Work to be completed
Please transcribe exactly, and only, the lines of the data below between the line holding "Ge -2.134 5.509 9.588" and the line holding "Ti -7.885 -2.056 11.895", inclusive.

════════════════════

Relaxed structures: Fddd TiGe2(001) on Pm-3m ScAl3(111)

4 cells of TiGe2(001) on 3 of ScAl3(111), with [1-10] along [1-21]; the film is strained by +0.8% and −0.4% in the plane and +0.2% along its normal. The learned potential PET-MAD placed the film on the substrate, for up to three pairs of terminations. DFT then relaxed up to 6 Å on each side of the interface, with the rest of the substrate held and the rest of the film rigid, and the same atoms of each slab alone.

The interface (45 Al, 48 Ge, 15 Sc and 24 Ti atoms), relaxed in r2SCAN+rVV10:
132
Lattice="0 9.9926 0 -8.6538 -4.9963 0 0 0 35.84" pbc="T T F"
Al -7.195 -4.149 6.575
Al -5.771 -1.688 6.576
Al -7.231 0.847 6.577
Al -4.311 0.848 6.575
Al -1.462 0.847 6.577
Al -2.887 3.308 6.576
Al -4.347 5.843 6.577
Al -1.426 5.844 6.575
Al -0.002 8.304 6.576
Sc -2.889 -1.661 6.662
Sc -5.774 3.335 6.662
Sc -0.005 3.335 6.662
Al -7.203 -2.502 8.977
Al -4.34 -2.502 8.977
Sc -5.772 0.001 9.04
Al -2.888 0.013 8.976
Sc -0.003 0.001 9.04
Al -7.224 2.494 8.977
Al -4.318 2.494 8.977
Al -1.455 2.494 8.977
Al -5.772 5.01 8.976
Sc -2.888 4.997 9.04
Al -0.003 5.01 8.976
Al -1.434 7.49 8.977
Sc -5.769 -3.331 11.357
Al -7.212 -0.833 11.357
Al -4.327 -0.833 11.357
Al -1.442 -0.833 11.357
Al -5.769 1.665 11.357
Sc -2.885 1.665 11.357
Al 0 1.665 11.357
Al -7.212 4.164 11.357
Al -4.327 4.164 11.357
Al -1.442 4.164 11.357
Al -2.885 6.662 11.357
Sc 0 6.662 11.357
Sc -8.644 -1.677 13.728
Al -5.765 -1.659 13.68
Sc -2.88 -1.663 13.705
Al -7.218 0.823 13.735
Al -4.321 0.837 13.729
Al -1.444 0.837 13.723
Sc -5.772 3.329 13.738
Al -2.885 3.329 13.721
Al -7.198 5.834 13.68
Al -4.313 5.825 13.682
Al -1.437 5.824 13.718
Al 0 8.311 13.722
Al -7.176 -2.515 16.035
Sc -8.569 5.028 15.997
Al -5.755 5.035 16.031
Sc -2.943 5.04 16.04
Al -4.324 7.481 16.017
Sc -5.741 -0.089 16.063
Al -2.793 -0.018 16.172
Al -7.196 2.434 16.195
Al -4.348 2.436 16.157
Al -1.467 2.541 16.183
Al -0.063 4.984 16.151
Al -1.395 7.561 16.171
Ge -8.616 -3.246 18.29
Ge -7.281 -0.786 18.28
Ge -4.231 -0.81 18.298
Ge -7.124 4.144 18.285
Ge -4.318 4.106 18.281
Ti -5.75 6.666 18.29
Ge -2.828 6.718 18.286
Ge -8.618 1.7 18.423
Ge -2.842 1.688 18.413
Ti -1.393 -0.785 18.526
Ti -5.775 1.667 18.541
Ti -1.445 4.183 18.534
Ge -6.44 -2.04 20.508
Ge -4.983 5.448 20.513
Ti -7.88 -4.538 20.557
Ti -3.521 -2.023 20.552
Ti -7.868 0.438 20.62
Ge -4.981 0.416 20.614
Ge -2.11 0.465 20.645
Ge -0.67 2.94 20.615
Ge -6.444 2.968 20.63
Ti -3.563 2.981 20.613
Ge -2.141 5.475 20.61
Ge -0.646 7.949 20.634
Ge -4.995 -2.067 22.754
Ti -7.856 -2.036 22.77
Ge -6.43 0.46 22.79
Ti -3.558 0.451 22.808
Ge -0.64 0.454 22.786
Ge -4.985 2.946 22.796
Ti -7.876 2.957 22.813
Ge -2.116 2.963 22.794
Ge -6.428 5.479 22.757
Ti -3.57 5.457 22.787
Ge -0.657 5.452 22.788
Ge -2.123 7.959 22.788
Ge -7.137 -3.266 24.98
Ge -8.611 -0.814 24.981
Ti -5.712 -0.79 24.96
Ge -2.81 -0.768 24.98
Ge -7.137 1.73 24.98
Ge -4.285 1.684 24.981
Ti -1.385 1.708 24.96
Ge -8.611 4.183 24.981
Ti -5.712 4.206 24.96
Ge -2.81 4.229 24.98
Ge -4.285 6.681 24.981
Ti -1.385 6.704 24.96
Ge -8.631 -3.311 27.116
Ge -7.113 -0.76 27.117
Ge -4.304 -0.813 27.116
Ge -8.631 1.685 27.116
Ge -2.786 1.738 27.117
Ge -7.113 4.236 27.117
Ge -4.304 4.183 27.116
Ge -2.786 6.734 27.117
Ti -5.709 -3.284 27.175
Ti -1.383 -0.786 27.175
Ti -5.709 1.712 27.175
Ti -1.383 4.21 27.175
Ti -7.872 -4.537 29.197
Ti -3.545 -2.038 29.197
Ti -7.872 0.46 29.197
Ti -3.545 2.958 29.197
Ge -6.491 -1.895 29.361
Ge -4.924 0.332 29.353
Ge -2.163 0.603 29.361
Ge -0.597 2.83 29.353
Ge -6.491 3.101 29.361
Ge -4.924 5.328 29.353
Ge -2.163 5.6 29.361
Ge -0.597 7.826 29.353

The strained slab of Fddd TiGe2(001) alone (48 Ge and 24 Ti atoms), relaxed in r2SCAN+rVV10:
72
Lattice="0 9.9926 0 -8.6538 -4.9963 0 0 0 25.6" pbc="T T F"
Ge -8.287 1.168 7.071
Ge -7.47 4.556 7.197
Ge -7.074 -0.994 7.332
Ge -3.946 4.682 7.284
Ge -2.806 6.964 7.268
Ge -0.046 1.769 7.378
Ge -4.379 -0.77 7.456
Ge -2.877 1.476 7.465
Ti -1.439 -0.789 7.577
Ti -5.747 1.604 7.574
Ti -1.339 4.164 7.559
Ti -5.727 6.667 7.602
Ge -6.428 3.046 9.536
Ti -3.545 2.951 9.627
Ge -2.134 5.509 9.588
Ge -0.572 7.921 9.594
Ti -7.875 -4.489 9.712
Ge -6.472 -2.023 9.688
Ti -3.574 -2.031 9.723
Ti -7.86 0.438 9.66
Ge -4.998 0.44 9.7
Ge -2.123 0.453 9.701
Ge -0.645 2.903 9.67
Ge -4.985 5.411 9.676
Ge -5.006 2.932 11.813
Ti -7.857 2.957 11.845
Ge -2.125 2.966 11.842
Ge -0.677 5.423 11.841
Ge -2.052 7.949 11.825
Ti -7.885 -2.056 11.895
Ge -4.971 -2.048 11.877
Ti -3.555 0.433 11.885
Ge -0.649 0.448 11.878
Ge -6.464 0.463 11.866
Ge -6.426 5.454 11.877
Ti -3.536 5.462 11.857
Ti -5.711 -0.8 14.035
Ti -1.384 1.698 14.035
Ti -5.711 4.196 14.035
Ti -1.384 6.695 14.035
Ge -7.136 -3.275 14.055
Ge -8.61 -0.823 14.056
Ge -2.809 -0.777 14.055
Ge -7.136 1.721 14.055
Ge -4.283 1.675 14.056
Ge -8.61 4.173 14.056
Ge -2.809 4.219 14.055
Ge -4.283 6.671 14.056
Ge -8.63 -3.321 16.191
Ge -7.112 -0.77 16.192
Ge -4.303 -0.823 16.191
Ge -8.63 1.675 16.191
Ge -2.785 1.728 16.192
Ge -7.112 4.227 16.192
Ge -4.303 4.174 16.191
Ge -2.785 6.725 16.192
Ti -5.708 -3.294 16.25
Ti -1.381 -0.795 16.25
Ti -5.708 1.703 16.25
Ti -1.381 4.201 16.25
Ti -7.871 0.45 18.273
Ti -3.544 2.948 18.273
Ti -7.871 5.446 18.273
Ti -3.544 7.945 18.273
Ge -6.489 -1.904 18.437
Ge -4.922 0.322 18.428
Ge -2.162 0.594 18.437
Ge -0.595 2.82 18.428
Ge -6.489 3.092 18.437
Ge -4.922 5.319 18.428
Ge -2.162 5.59 18.437
Ge -0.595 7.817 18.428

════════════════════

Exercise output
Ge -2.134 5.509 9.588
Ge -0.572 7.921 9.594
Ti -7.875 -4.489 9.712
Ge -6.472 -2.023 9.688
Ti -3.574 -2.031 9.723
Ti -7.86 0.438 9.66
Ge -4.998 0.44 9.7
Ge -2.123 0.453 9.701
Ge -0.645 2.903 9.67
Ge -4.985 5.411 9.676
Ge -5.006 2.932 11.813
Ti -7.857 2.957 11.845
Ge -2.125 2.966 11.842
Ge -0.677 5.423 11.841
Ge -2.052 7.949 11.825
Ti -7.885 -2.056 11.895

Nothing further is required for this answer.